(EXERCISE BRIEF) Every line of the following records that includes "other" should be copied.
::: DATA PROVIDED
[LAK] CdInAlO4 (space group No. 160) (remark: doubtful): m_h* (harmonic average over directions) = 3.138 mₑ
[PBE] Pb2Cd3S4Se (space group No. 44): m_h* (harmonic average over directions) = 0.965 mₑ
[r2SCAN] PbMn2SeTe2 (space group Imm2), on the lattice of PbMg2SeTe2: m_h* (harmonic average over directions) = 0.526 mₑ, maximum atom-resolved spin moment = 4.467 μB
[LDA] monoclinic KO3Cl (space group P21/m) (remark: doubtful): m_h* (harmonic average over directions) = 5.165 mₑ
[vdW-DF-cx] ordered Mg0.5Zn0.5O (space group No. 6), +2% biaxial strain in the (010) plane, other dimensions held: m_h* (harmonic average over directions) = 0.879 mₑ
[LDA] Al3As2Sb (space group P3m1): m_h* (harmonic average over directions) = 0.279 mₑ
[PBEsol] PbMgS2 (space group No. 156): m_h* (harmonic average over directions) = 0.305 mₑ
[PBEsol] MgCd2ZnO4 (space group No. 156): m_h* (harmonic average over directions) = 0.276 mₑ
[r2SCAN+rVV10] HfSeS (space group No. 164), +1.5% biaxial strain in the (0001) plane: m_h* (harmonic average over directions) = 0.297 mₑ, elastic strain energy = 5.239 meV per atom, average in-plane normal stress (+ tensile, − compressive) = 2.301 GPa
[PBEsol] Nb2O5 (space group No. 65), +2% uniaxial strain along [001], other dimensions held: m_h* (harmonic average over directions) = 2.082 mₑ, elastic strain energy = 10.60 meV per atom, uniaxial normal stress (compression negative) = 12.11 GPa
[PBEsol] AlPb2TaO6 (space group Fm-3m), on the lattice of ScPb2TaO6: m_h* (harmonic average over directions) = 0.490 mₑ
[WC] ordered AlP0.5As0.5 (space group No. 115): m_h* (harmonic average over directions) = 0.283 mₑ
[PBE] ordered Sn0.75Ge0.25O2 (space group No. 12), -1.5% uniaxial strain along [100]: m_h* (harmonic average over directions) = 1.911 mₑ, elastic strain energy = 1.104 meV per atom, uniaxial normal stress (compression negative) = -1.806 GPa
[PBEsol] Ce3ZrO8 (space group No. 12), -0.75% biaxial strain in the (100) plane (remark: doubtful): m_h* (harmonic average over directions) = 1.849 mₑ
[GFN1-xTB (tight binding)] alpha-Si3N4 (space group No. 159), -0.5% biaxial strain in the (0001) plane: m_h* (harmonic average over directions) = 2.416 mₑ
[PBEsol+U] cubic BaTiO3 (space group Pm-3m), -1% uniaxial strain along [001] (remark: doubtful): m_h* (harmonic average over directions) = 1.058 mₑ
::::::
(ANSWER TO THIS EXERCISE)
[vdW-DF-cx] ordered Mg0.5Zn0.5O (space group No. 6), +2% biaxial strain in the (010) plane, other dimensions held: m_h* (harmonic average over directions) = 0.879 mₑ
[PBEsol] Nb2O5 (space group No. 65), +2% uniaxial strain along [001], other dimensions held: m_h* (harmonic average over directions) = 2.082 mₑ, elastic strain energy = 10.60 meV per atom, uniaxial normal stress (compression negative) = 12.11 GPa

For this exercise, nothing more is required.